Only the closing part of the listing is wanted: reproduce exactly the line containing "[hybrid DFT (HSE06)] V2S3" and all lines below it.

THE RECORDS:
#####

[hybrid DFT (HSE06)] (110) TiRu2Ge surface (Fm-3m, #225), 8.5 Å film: DOS within ~0.2 eV of EF = 0.289 states/eV per atom
[r2SCAN+D3(BJ)] Nb3TeI7 (P3m1, #156), sheet, 3 layers: average nearest-neighbour interatomic distance = 2.812 Å, height difference Δz between the highest and lowest atoms = 17.91 Å, average spacing between neighboring layers = 6.985 Å
[DFT (r2SCAN)] (10-10) Hf6AlAs2 surface (P-62m, #189), 6.3 Å film: DOS within ~0.2 eV of EF = 1.047 states/eV per atom
[optB86b-vdW] BaCu4P2 (C2/m, #12) (remark: doubtful: it includes the strain energy of another functional's geometry): E_form = -0.44 eV per atom
[DFT (r2SCAN)] (010) HfCoSi surface (Pnma, #62), 7.6 Å film: average nearest-neighbour interatomic distance = 2.384 Å, height difference between the highest and lowest nuclei in the film = 6.061 Å, min. internuclear distance = 2.216 Å
[hybrid DFT (HSE06)] V2S3 (R-3c, #167) (remark: doubtful: it includes the strain energy of another functional's geometry): E_form = -0.97 eV per atom
[DFT (r2SCAN)] Cu3Au-type PdCu3, Re substituting for Pd, 1 in 8: lattice parameter a = 3.673 Å, ⟨dNN⟩ (dopant site, 12-fold coordination) = 2.579 Å, ΔV_atom/V_atom = 0.086 %
[DFT (LDA)] Mg7In (C2/m, #12), neutral In self-interstitial, 32-atom cell, Mg-rich (remark: doubtful: it includes the strain energy of another functional's geometry): defect formation enthalpy ΔHf = 1.34 eV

#####

TASK RESULT:
[hybrid DFT (HSE06)] V2S3 (R-3c, #167) (remark: doubtful: it includes the strain energy of another functional's geometry): E_form = -0.97 eV per atom
[DFT (r2SCAN)] Cu3Au-type PdCu3, Re substituting for Pd, 1 in 8: lattice parameter a = 3.673 Å, ⟨dNN⟩ (dopant site, 12-fold coordination) = 2.579 Å, ΔV_atom/V_atom = 0.086 %
[DFT (LDA)] Mg7In (C2/m, #12), neutral In self-interstitial, 32-atom cell, Mg-rich (remark: doubtful: it includes the strain energy of another functional's geometry): defect formation enthalpy ΔHf = 1.34 eV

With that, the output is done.